Exercise aim: When the line containing "(50% In, 50%" appears in the entries below, begin printing there and stop after the line containing "Answer: Vth change -0.279 V"; print each of those lines exactly and no other line.

Data to examine:
[Start of Attachment]

Output of a DFT surrogate

Q: What does ML-r²SCAN give for amorphous SiO$_{2}$/HfO$_{2}$ with a mixed-oxide dipole layer (50% Ba, 50% U) (remark: a learned potential made the glass; this method failed a lab check; the HfO2 is largely crystalline)?
A: The Vth change is -0.599 V.

Task: estimate the ML-r²SCAN result for amorphous SiO$_{2}$/HfO$_{2}$ with a mixed-oxide dipole layer (50% Ta, 50% Mo) (remark: a learned potential made the glass; this method failed a lab check; the HfO2 is largely crystalline).
Answer: Vth change -0.289 V

Task: estimate the ML-r²SCAN result for amorphous SiO$_{2}$/HfO$_{2}$ with a mixed-oxide dipole layer (75% Be, 25% Sr) (remark: a learned potential made the glass; this method failed a lab check; the HfO2 is largely crystalline).
Answer: Vth change -0.315 V

Q: What does ML-r²SCAN give for amorphous SiO2/HfO2 with an oxide layer of 75% C and 25% Dy (remark: a learned potential made the glass; this method failed a lab check; the HfO2 is largely crystalline)?
A: The Vth change is -0.499 V.

Q: What does ML-r²SCAN give for a-SiO$_{2}$/a-HfO$_{2}$ (Be oxide layer, 3.6×10¹⁴ cations cm⁻²) (remark: a learned potential made the glass; this method failed a lab check; the HfO2 is largely crystalline)?
A: The Vth change is 0.054 V.

Task: estimate the ML-r²SCAN result for amorphous SiO$_{2}$/HfO$_{2}$ with a mixed-oxide dipole layer (50% Ca, 50% Yb) (remark: a learned potential made the glass; this method failed a lab check; the HfO2 is largely crystalline).
Answer: Vth change -0.602 V

Q: What does ML-r²SCAN give for amorphous SiO$_{2}$/HfO$_{2}$ with a mixed-oxide dipole layer (75% Mo, 25% Ge) (remark: a learned potential made the glass; this method failed a lab check; the HfO2 is largely crystalline)?
A: The Vth change is -0.200 V.

Q: What does ML-r²SCAN give for amorphous SiO2/HfO2 with an oxide layer of 50% Al and 50% Yb (remark: a learned potential made the glass; this method failed a lab check; the HfO2 is largely crystalline)?
A: The Vth change is -0.084 V.

Q: What does ML-r²SCAN give for amorphous SiO2/HfO2 with an oxide layer of 50% Th and 50% La, at 3.6×10¹⁴ cations/cm² (remark: a learned potential made the glass; this method failed a lab check; the HfO2 is largely crystalline)?
A: The Vth change is -0.516 V.

Task: estimate the ML-r²SCAN result for amorphous SiO$_{2}$/HfO$_{2}$ with a mixed-oxide dipole layer (50% Dy, 50% Ce) (remark: a learned potential made the glass; this method failed a lab check; the HfO2 is largely crystalline).
Answer: Vth change -0.445 V

Task: estimate the ML-r²SCAN result for a-SiO$_{2}$/a-HfO$_{2}$ (Ce oxide layer, 3.6×10¹⁴ cations cm⁻²) (remark: a learned potential made the glass; this method failed a lab check; the HfO2 is largely crystalline).
Answer: Vth change -0.486 V

Q: What does ML-r²SCAN give for amorphous SiO$_{2}$/HfO$_{2}$ with a mixed-oxide dipole layer (75% In, 25% Sr) (remark: a learned potential made the glass; this method failed a lab check; the HfO2 is largely crystalline)?
A: The Vth change is -0.513 V.

Q: What does ML-r²SCAN give for amorphous SiO$_{2}$/HfO$_{2}$ with a mixed-oxide dipole layer (50% Cs, 50% Pm) (remark: a learned potential made the glass; this method failed a lab check; the HfO2 is largely crystalline)?
A: The Vth change is -1.252 V.

Task: estimate the ML-r²SCAN result for amorphous SiO$_{2}$/HfO$_{2}$ with a mixed-oxide dipole layer (75% Ca, 25% Ti) (remark: a learned potential made the glass; this method failed a lab check; the HfO2 is largely crystalline).
Answer: Vth change -0.660 V

Q: What does ML-r²SCAN give for amorphous SiO$_{2}$/HfO$_{2}$ with a mixed-oxide dipole layer (50% Li, 50% Mg) (remark: a learned potential made the glass; this method failed a lab check; the HfO2 is largely crystalline)?
A: The Vth change is -0.658 V.

Q: What does ML-r²SCAN give for amorphous SiO$_{2}$/HfO$_{2}$ with a mixed-oxide dipole layer (50% Ce, 50% W) (remark: a learned potential made the glass; this method failed a lab check; the HfO2 is largely crystalline)?
A: The Vth change is -0.474 V.

Task: estimate the ML-r²SCAN result for amorphous SiO$_{2}$/HfO$_{2}$ with a mixed-oxide dipole layer (50% Tb, 50% W) (remark: a learned potential made the glass; this method failed a lab check; the HfO2 is largely crystalline).
Answer: Vth change -0.229 V

Task: estimate the ML-r²SCAN result for amorphous SiO$_{2}$/HfO$_{2}$ with a mixed-oxide dipole layer (50% In, 50% Sc) (remark: a learned potential made the glass; this method failed a lab check; the HfO2 is largely crystalline).
Answer: Vth change -0.121 V

Q: What does ML-r²SCAN give for amorphous SiO$_{2}$/HfO$_{2}$ with a mixed-oxide dipole layer (75% Pb, 25% Sr) (remark: a learned potential made the glass; this method failed a lab check; the HfO2 is largely crystalline)?
A: The Vth change is -1.012 V.

Task: estimate the ML-r²SCAN result for amorphous SiO$_{2}$/HfO$_{2}$ with a mixed-oxide dipole layer (50% Ce, 50% Ga) (remark: a learned potential made the glass; this method failed a lab check; the HfO2 is largely crystalline).
Answer: Vth change -0.279 V

Q: What does ML-r²SCAN give for amorphous SiO$_{2}$/HfO$_{2}$ with a mixed-oxide dipole layer (50% Sn, 50% Zr) (remark: a learned potential made the glass; this method failed a lab check; the HfO2 is largely crystalline)?
A: The Vth change is -0.101 V.

Q: What does ML-r²SCAN give for amorphous SiO$_{2}$/HfO$_{2}$ with a mixed-oxide dipole layer (50% Be, 50% V) (remark: a learned potential made the glass; this method failed a lab check; the HfO2 is largely crystalline)?
A: The Vth change is -0.007 V.

Task: estimate the ML-r²SCAN result for amorphous SiO2/HfO2 with an oxide layer of 50% P and 50% Pa (remark: a learned potential made the glass; this method failed a lab check; the HfO2 is largely crystalline).
Answer: Vth change -0.441 V

Task: estimate the ML-r²SCAN result for amorphous SiO$_{2}$/HfO$_{2}$ with a mixed-oxide dipole layer (50% Eu, 50% Yb) (remark: a learned potential made the glass; this method failed a lab check; the HfO2 is largely crystalline).
Answer: Vth change -0.343 V

Q: What does ML-r²SCAN give for amorphous SiO2/HfO2 with an oxide layer of 50% P and 50% Zr (remark: a learned potential made the glass; this method failed a lab check; the HfO2 is largely crystalline)?
A: The Vth change is -0.293 V.

Q: What does ML-r²SCAN give for amorphous SiO$_{2}$/HfO$_{2}$ with a mixed-oxide dipole layer (75% Sm, 25% Y) (remark: a learned potential made the glass; this method failed a lab check; the HfO2 is largely crystalline)?
A: The Vth change is -0.477 V.

Q: What does ML-r²SCAN give for amorphous SiO$_{2}$/HfO$_{2}$ with a mixed-oxide dipole layer (75% Ba, 25% Tb) (remark: a learned potential made the glass; this method failed a lab check; the HfO2 is largely crystalline)?
A: The Vth change is -1.164 V.

Task: estimate the ML-r²SCAN result for amorphous SiO$_{2}$/HfO$_{2}$ with a mixed-oxide dipole layer (50% Al, 50% Sc) (remark: a learned potential made the glass; this method failed a lab check; the HfO2 is largely crystalline).
Answer: Vth change -0.018 V

Q: What does ML-r²SCAN give for amorphous SiO2/HfO2 with an oxide layer of 50% Ti and 50% Y (remark: a learned potential made the glass; this method failed a lab check; the HfO2 is largely crystalline)?
A: The Vth change is -0.182 V.

Task: estimate the ML-r²SCAN result for amorphous SiO2/HfO2 with an oxide layer of 75% Ta and 25% Be (remark: a learned potential made the glass; this method failed a lab check; the HfO2 is largely crystalline).
Answer: Vth change -0.067 V

Task: estimate the ML-r²SCAN result for amorphous SiO$_{2}$/HfO$_{2}$ with a mixed-oxide dipole layer (50% Ca, 50% U) (remark: a learned potential made the glass; this method failed a lab check; the HfO2 is largely crystalline).
Answer: Vth change -0.382 V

[End of Attachment]

Task output:
Task: estimate the ML-r²SCAN result for amorphous SiO$_{2}$/HfO$_{2}$ with a mixed-oxide dipole layer (50% In, 50% Sc) (remark: a learned potential made the glass; this method failed a lab check; the HfO2 is largely crystalline).
Answer: Vth change -0.121 V

Q: What does ML-r²SCAN give for amorphous SiO$_{2}$/HfO$_{2}$ with a mixed-oxide dipole layer (75% Pb, 25% Sr) (remark: a learned potential made the glass; this method failed a lab check; the HfO2 is largely crystalline)?
A: The Vth change is -1.012 V.

Task: estimate the ML-r²SCAN result for amorphous SiO$_{2}$/HfO$_{2}$ with a mixed-oxide dipole layer (50% Ce, 50% Ga) (remark: a learned potential made the glass; this method failed a lab check; the HfO2 is largely crystalline).
Answer: Vth change -0.279 V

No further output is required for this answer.